To do:
Please repeat, from the entries that follow, the lines from the one containing "Q: What does ML-DFT-r2SCAN give for KYSnF6" through the one containing "Q: What does ML-r²SCAN+rVV10 with" exactly, adding nothing.

Provided entries:
* Ga5Ir3Sm4 [Amm2], (011) surface: ML-r2SCAN meta-GGA surface energy γ 1.2 J/m2
* Pt5Ga3 on N-terminated diamond(001): ML-r2SCAN with HSE06 band edges (remark: this method failed a lab check) n-SBH 3.3 eV
* a-Co54Ga21P16B9: ML-r2SCAN meta-GGA (remark: a learned potential made the glass; the modulus is about 15% above a fully relaxed glass's) modulus of elasticity in tension 150 GPa
* Fe2O5Se [C2/m]: ML-r2SCAN meta-GGA electronic part of the relative permittivity (εel) 4.8
* BeCaSe2 [P-4m2], Se(Be): ML-DD-RSH-CAM (remark: further charges may be stable) (+/0) level relative to the valence band maximum 0.9 eV
* Ba0.5Sr0.5Sn0.5Ge0.5O3/Ba0.5Sr0.5TiO3 on KTa0.75Sb0.25O3(001): an ML model of a dielectric-dependent hybrid+SOC (remark: this method failed a lab check) VBO (Ba0.5Sr0.5Sn0.5Ge0.5O3 − Ba0.5Sr0.5TiO3) -0.5 eV
* La4BaS7 [Cm]: ML-r2SCAN meta-GGA static dielectric constant κ 22
* YRh3Ag2 [P-3m1], (10-14) surface: ML-r2SCAN meta-GGA E_vac − EF 4.1 eV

Q: What does ML-r²SCAN+rVV10 and r²SCAN give for RaCuSbSe2S2 (C2, #5)?
A: The absolute value of the hydrostatic piezoelectric modulus dh is 2.98 pC/N.

Q: What does ML-DFT-r2SCAN give for KYSnF6 (P2_1/m, #11)?
A: The E_ZPE is 40.5 meV per atom.

Q: What does an ML model of an independent-particle absorption spectrum (r²SCAN, shifted to HSE06's gap) give for CaMg4S5 (C2/m, #12)?
A: The birefringence value (Δn) at λ = 589 nm is 0.0032.

Task: estimate the ML-DFT-r2SCAN result for perovskite TmCoO3.
Answer: polaron effective mass mp* (holes) 9.9 m0

Q: What does ML-r²SCAN+rVV10 give for Sr6Si2NH (P2_1/c, #14)?
A: The D_calc is 3.63 g/cc.

Task: estimate the ML-DFT-r2SCAN result for Rb3PuSm2O8 (P-3m1, #164).
Answer: CB1–CB2 separation within the CBM spin channel 0.02 eV

Task: estimate the ML-DFT-r2SCAN result for Cu3Pa2O8 (P1, #1).
Answer: electron polaron stabilization energy 191 meV

Q: What does ML-DFT-r2SCAN give for Ba8La3YSn4 (P4/mmm, #123)?
A: The imaginary part of the interband dielectric function at 2 eV is 13.9.

Q: What does ML-DFT-r2SCAN give for Ta9V2 (C2/m, #12)?
A: The imaginary part of the interband dielectric function at 0.5 eV is 129.

Q: What does ML-DFT-r2SCAN give for Tl2ZrS5 (Pnma, #62)?
A: The DOS effective mass md* of the conduction band is 1.14 m0.

Task: estimate the ML-DFT-r2SCAN result for Mg2CoRuLu6 (I-4m2).
Answer: Debye temperature from the mean phonon frequency 236 K

Task: estimate the ML-r²SCAN+U result for NaCu4O10 (Cmcm, #63).
Answer: speed of longitudinal sound waves 5.32 km/s

Task: estimate the ML-r²SCAN+U result for ZnZrMoO6 (P-31c, #163).
Answer: TCW 2 K

Q: What does ML-DFT-r2SCAN give for Co2Ni5 (C2/c)?
A: The reflectance at a wavelength of 633 nm is 68.8 %.

Q: What does ML-DFT-r2SCAN give for Ca6PtRu2O12Cl2 (P-3m1, #164) (temperature: 300 K)?
A: The mode-heat-capacity-weighted average anharmonic linewidth as a percentage of frequency is 4.01.

Q: What does ML-r²SCAN+rVV10 with HSE06 band edges give for F on Te's site in Rb2Te2 (P-62m) (in the growth that favours it most) (remark: further charges may be stable)?
A: The formation energy in the -1 charge state with the Fermi level at the valence band maximum is 1.65 eV.

Task: estimate the ML-DFT-r2SCAN result for RbCd(NO2)3 (R3, #146).
Answer: thin-film piezo coefficient e31f (max.) 0.203 C/m2

Q: What does ML-DFT-r2SCAN give for BaSr6Mg (Amm2, #38)?
A: The cell volume per atom is 51.6 A^3/atom.

Task: estimate the ML-DFT-r2SCAN result for Nd2RuC4 (Ibam, #72).
Answer: C_abs/V of a small sphere in water (700–1350 nm) 5.33 μm²/μm³

Q: What does ML-DFT-r2SCAN give for Y2Ir3GaGe4 (P-4m2, #115)?
A: The C_abs/V of a small sphere in water (700–1350 nm) is 6.31 μm²/μm³.

Task: estimate the ML-DFT-r2SCAN result for ZrMnGaP2 (Amm2, #38).
Answer: largest sphere-integrated spin magnetic moment 2.72 μB

Q: What does ML-r²SCAN+rVV10 give for La2ZrBr9Cl (P21/c)?
A: The Young's modulus is 25.9 GPa.

Q: What does ML-r²SCAN+rVV10 give for an Ir2P(111)/Pd(100) stack?
A: The Φ(Ir2P) − Φ(Pd) is -0.11 eV.

Task: estimate the ML-DFT-r2SCAN result for Ba3NpU2Ga2Ag2O13 (P-1, #2).
Answer: DOS effective mass md* of the conduction band 7.4 m0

# Output of a DFT surrogate for possibly hypothetical materials

Task: estimate the ML-r²SCAN+rVV10 result for bilayer CoI2 (remark: this method failed a lab check).
Answer: ideal work of separation 0.217 J/m^2

Task: estimate the ML-r²SCAN+rVV10 result for two-layer ZrTe$_{2}$ (remark: this method failed a lab check).
Answer: ideal work of separation 0.323 J/m^2

Q: What does ML-r²SCAN+rVV10 give for bilayer ZrCu2S4 (remark: this method failed a lab check)?
A: The ideal work of separation is 0.357 J/m^2.

Task: estimate the ML-r²SCAN+rVV10 result for bilayer LiI (remark: this method failed a lab check).
Answer: ideal work of separation 0.187 J/m^2

Q: What does ML-r²SCAN+rVV10 give for bilayer HgS2 (remark: this method failed a lab check)?
A: The ideal work of separation is 0.396 J/m^2.

Task: estimate the ML-r²SCAN+rVV10 result for two-layer Nb$_{4}$Co$_{2}$PtSe$_{12}$ (remark: this method failed a lab check).
Answer: ideal work of separation 0.349 J/m^2

Q: What does ML-r²SCAN+rVV10 give for two-layer Mg(OAg)$_{2}$ (remark: this method failed a lab check)?
A: The ideal work of separation is 0.423 J/m^2.

Task: estimate the ML-r²SCAN+rVV10 result for two-layer FeOCl (remark: this method failed a lab check).
Answer: ideal work of separation 0.222 J/m^2

Task: estimate the ML-r²SCAN+rVV10 result for two-layer MgP (remark: this method failed a lab check).
Answer: ideal work of separation 0.324 J/m^2

Q: What does ML-r²SCAN+rVV10 give for two-layer Na$_{2}$Sn(OH)$_{6}$ (remark: this method failed a lab check)?
A: The ideal work of separation is 0.434 J/m^2.

Q: What does ML-r²SCAN+rVV10 give for two-layer NbMoS$_{4}$ (remark: this method failed a lab check)?
A: The ideal work of separation is 0.379 J/m^2.

Q: What does ML-r²SCAN+rVV10 give for two-layer V$_{3}$Se$_{4}$ (remark: this method failed a lab check)?
A: The ideal work of separation is 0.352 J/m^2.

Q: What does ML-r²SCAN+rVV10 give for bilayer VCl2 (remark: this method failed a lab check)?
A: The ideal work of separation is 0.203 J/m^2.

Q: What does ML-r²SCAN+rVV10 give for two-layer CaCdPBr (remark: this method failed a lab check)?
A: The ideal work of separation is 0.294 J/m^2.

Task: estimate the ML-r²SCAN+rVV10 result for two-layer LiAlP$_{2}$S$_{6}$ (remark: this method failed a lab check).
Answer: ideal work of separation 0.230 J/m^2

Task: estimate the ML-r²SCAN+rVV10 result for two-layer NbRhTe$_{4}$ (remark: this method failed a lab check).
Answer: ideal work of separation 0.367 J/m^2

Task: estimate the ML-r²SCAN+rVV10 result for bilayer Nb3Br8 (remark: this method failed a lab check).
Answer: ideal work of separation 0.235 J/m^2

Q: What does ML-r²SCAN+rVV10 give for two-layer RbOH (remark: this method failed a lab check)?
A: The ideal work of separation is 0.384 J/m^2.

Q: What does ML-r²SCAN+rVV10 give for two-layer ScOCl (remark: this method failed a lab check)?
A: The ideal work of separation is 0.209 J/m^2.

Task: estimate the ML-r²SCAN+rVV10 result for two-layer TaCoTe$_{3}$ (remark: this method failed a lab check).
Answer: ideal work of separation 0.339 J/m^2

Q: What does ML-r²SCAN+rVV10 give for two-layer V$_{2}$S$_{2}$O$_{7}$F$_{2}$ (remark: this method failed a lab check)?
A: The ideal work of separation is 0.399 J/m^2.

Q: What does ML-r²SCAN+rVV10 give for bilayer PdSeS (remark: this method failed a lab check)?
A: The ideal work of separation is 0.413 J/m^2.

Q: What does ML-r²SCAN+rVV10 give for bilayer VNi2Te3 (remark: this method failed a lab check)?
A: The ideal work of separation is 0.357 J/m^2.

Q: What does ML-r²SCAN+rVV10 give for bilayer NiBr2 (remark: this method failed a lab check)?
A: The ideal work of separation is 0.220 J/m^2.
At the ML-r²SCANh level, Sn3Se [Cmcm] shows a magnetic moment of 0.000 μB per atom.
According to ML-HSE06, Ca2BiWO6 (#83) has an estimated bandgap of 1.04 eV.
At the ML-HSE06 level, InOF (R3) shows an estimated bandgap of 3.12 eV.
According to ML-HSE06, Ga3RuCl8 (#21) has an estimated bandgap of 2.06 eV.
According to ML-HSE06, AlVO4 (P6422) has an estimated bandgap of 5.15 eV.
According to ML-GW (G0W0 from r2SCAN), NASICON-type AgTi2(PO4)3 has an estimated bandgap of 4.66 eV.
At the ML-HSE06 level, MgTa3Sb3O16 (#1) shows an estimated bandgap of 4.21 eV.
At the ML-HSE06 level, PdPtMn3Sn2 (I4/mmm) shows an estimated bandgap of 0.00 eV.
According to ML-GW (G0W0 from r2SCAN), SrBi2Ga4O10 (#2) has an estimated bandgap of 5.42 eV.
At the ML-HSEsol level, Ba3Ca2MgZn3Te9 (#63) shows an estimated bandgap of 1.78 eV.
According to ML-DD-r2SCANH with spin-orbit coupling, ScGa3(BO3)4 (#155) has an estimated bandgap of 8.22 eV.
According to ML-HSE06, Mg4Ta6V3In2O25 (#14) has an estimated bandgap of 1.84 eV.
According to ML-HSE06, ordered In0.75Ga0.25Te (#157) has an estimated bandgap of 0.92 eV.
According to ML-HSE06, MnCuBi (#129) has an estimated bandgap of 0.00 eV.
According to ML-GW (G0W0 from r2SCAN), Ba2TiO4 (I4/mmm) has an estimated bandgap of 3.78 eV.
According to ML-HSE06, CaCO3·3H2O (#14) has an estimated bandgap of 6.94 eV.
At the ML-HSE06 level, Be2ZrTiO6 (#148) shows an estimated bandgap of 4.60 eV.
According to ML-HSE06, La4CaOS6 (#8) has an estimated bandgap of 2.89 eV.
At the ML-HSE06 level, ScGaAl2O6 (#11) shows an estimated bandgap of 6.05 eV.
At the ML-HSE06 level, Fr2YbMgAs2 (#115) shows an estimated bandgap of 1.16 eV.
At the ML-HSE06 level, K2ThTa3Br6Cl12 (#15) shows an estimated bandgap of 1.55 eV.
At the ML-HSE06 level, K6Li2Co24Ni10Ge25 (#47) shows an estimated bandgap of 0.00 eV.
According to ML-HSE06, Ra2HOAt (#12) has an estimated bandgap of 3.66 eV.
At the ML-HSE06 level, PdZnIn (Pnma) shows an estimated bandgap of 0.00 eV.
At the ML-HSE06 level, C6H5AgN2O2S (#14) shows an estimated bandgap of 3.54 eV.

{"formula": "monolayer Bi2Se3 on Sn(100)", "xc": "ML-r²SCAN+rVV10", "unrelaxed work of separation [J/m²]": 0.40}
{"formula": "a-Si–As–Se (43 at.% Si, 16 at.% As and 41 at.% Se)", "xc": "ML-r²SCAN with HSE06's shift", "remark": "a learned potential made the glass; this method failed a lab check", "predicted Tauc gap [eV]": 1.90}
{"formula": "amorphous Nb45Si36Y19 oxide", "xc": "ML-HSE", "remark": "a learned potential made the glass", "predicted gap with tail states [eV]": 4.54}
{"formula": "monoclinic Ac4Sm4BiAsO16", "sg": "C2/m", "xc": "ML-HSE", "remark": "4f levels left out", "predicted band gap [eV]": 3.54}
{"formula": "cubic Sr2Cu3O9", "sg": "I23", "xc": "ML-r²SCAN", "predicted band gap [eV]": 0.00}
{"formula": "monoclinic BaIn2O4", "sg": "P2_1/c", "xc": "ML-r²SCAN", "mean lattice thermal conductivity with one isotope of each element at 300 K by the Boltzmann equation in r2SCAN [W/(m K)]": 1.49}
{"formula": "trigonal In3SeF7", "sg": "P3m1", "xc": "ML-r²SCAN+rVV10", "hole mass [m_e]": 6.0}
{"formula": "AlAs–Ga0.125In0.875P heterointerface, coherently strained to (110)-oriented GaAs", "xc": "ML-HSE06 + spin-orbit coupling", "remark": "this method failed a lab check", "electron barrier from the first layer into the second [eV]": -0.19}
{"formula": "hexagonal close-packed Lu(0001)/cubic KCl(100) interface, lattice match 3", "xc": "ML-r²SCAN+rVV10", "remark": "this method failed a lab check", "work of separation [J/m²]": 0.40}
{"formula": "orthorhombic Fr2NaEuCl6", "sg": "P2_12_12_1", "xc": "ML-r²SCAN+rVV10", "mean electron mass [electron masses]": 13.8}
{"formula": "monoclinic Ba2ZrO3", "sg": "C2/m", "xc": "ML-r²SCAN", "energy of formation [eV per atom]": -2.81}
{"formula": "a-Ba0.62Al0.38Ox", "xc": "ML-r²SCAN+rVV10", "remark": "a learned potential made the glass", "density [g/cm³]": 4.82}
{"formula": "Mg0.8125Cd0.1875S–AlSb0.625P0.375 heterointerface, coherently strained to (001)-oriented GaAs", "xc": "ML-HSE06 + spin-orbit coupling", "remark": "this method failed a lab check", "electron barrier from the first layer into the second [eV]": -0.10}
{"formula": "tetragonal Li2Y5Ag9", "sg": "P4/nmm", "case": "neutral vacant lithium site, in the lithium-rich limit", "xc": "ML-r²SCAN", "defect formation energy [eV]": 0.97}
{"formula": "orthorhombic KU2Se6", "sg": "Immm", "xc": "ML-r²SCAN", "energy of formation [eV per atom]": -1.38}
{"formula": "hexagonal Al", "sg": "P6_3/mmc", "case": "Mo as a dilute alloying solute", "xc": "ML-r²SCAN", "heat of solution from its element [eV]": -0.71}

Task output:
Q: What does ML-DFT-r2SCAN give for KYSnF6 (P2_1/m, #11)?
A: The E_ZPE is 40.5 meV per atom.

Q: What does an ML model of an independent-particle absorption spectrum (r²SCAN, shifted to HSE06's gap) give for CaMg4S5 (C2/m, #12)?
A: The birefringence value (Δn) at λ = 589 nm is 0.0032.

Task: estimate the ML-DFT-r2SCAN result for perovskite TmCoO3.
Answer: polaron effective mass mp* (holes) 9.9 m0

Q: What does ML-r²SCAN+rVV10 give for Sr6Si2NH (P2_1/c, #14)?
A: The D_calc is 3.63 g/cc.

Task: estimate the ML-DFT-r2SCAN result for Rb3PuSm2O8 (P-3m1, #164).
Answer: CB1–CB2 separation within the CBM spin channel 0.02 eV

Task: estimate the ML-DFT-r2SCAN result for Cu3Pa2O8 (P1, #1).
Answer: electron polaron stabilization energy 191 meV

Q: What does ML-DFT-r2SCAN give for Ba8La3YSn4 (P4/mmm, #123)?
A: The imaginary part of the interband dielectric function at 2 eV is 13.9.

Q: What does ML-DFT-r2SCAN give for Ta9V2 (C2/m, #12)?
A: The imaginary part of the interband dielectric function at 0.5 eV is 129.

Q: What does ML-DFT-r2SCAN give for Tl2ZrS5 (Pnma, #62)?
A: The DOS effective mass md* of the conduction band is 1.14 m0.

Task: estimate the ML-DFT-r2SCAN result for Mg2CoRuLu6 (I-4m2).
Answer: Debye temperature from the mean phonon frequency 236 K

Task: estimate the ML-r²SCAN+U result for NaCu4O10 (Cmcm, #63).
Answer: speed of longitudinal sound waves 5.32 km/s

Task: estimate the ML-r²SCAN+U result for ZnZrMoO6 (P-31c, #163).
Answer: TCW 2 K

Q: What does ML-DFT-r2SCAN give for Co2Ni5 (C2/c)?
A: The reflectance at a wavelength of 633 nm is 68.8 %.

Q: What does ML-DFT-r2SCAN give for Ca6PtRu2O12Cl2 (P-3m1, #164) (temperature: 300 K)?
A: The mode-heat-capacity-weighted average anharmonic linewidth as a percentage of frequency is 4.01.

Q: What does ML-r²SCAN+rVV10 with HSE06 band edges give for F on Te's site in Rb2Te2 (P-62m) (in the growth that favours it most) (remark: further charges may be stable)?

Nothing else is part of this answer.